- _Assigned task_
Please return the listing below from the line with "DFT results" through its last line, exactly, and include nothing else.

- _Collected material_
Simulation summary

At the r²SCAN level, an As-on-Zr substitution (AsZr) in monoclinic zirconium(IV) oxide (in the q = -1 charge state) shows a q_Bader(Zr) for one atom 3.5 Å from the defect center of 2.66 e, an average Bader charge of 2 O atoms 3.5 Å from the defect center of -1.33 e, a q_Bader(Zr) for one atom 3.6 Å from the defect center of 2.66 e, a q_Bader(Zr) for one atom 3.7 Å from the defect center of 2.65 e, a q_Bader(O) for one atom 3.7 Å from the defect center of -1.30 e and a q_Bader(O) for one atom 4.7 Å from the defect center of -1.30 e.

DFT results

According to r²SCAN, Ba₂KO₆I (R3̄) has a cell length a of 6.212 Å and a c of 14.61 Å.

- _Exercise solution_
DFT results

According to r²SCAN, Ba₂KO₆I (R3̄) has a cell length a of 6.212 Å and a c of 14.61 Å.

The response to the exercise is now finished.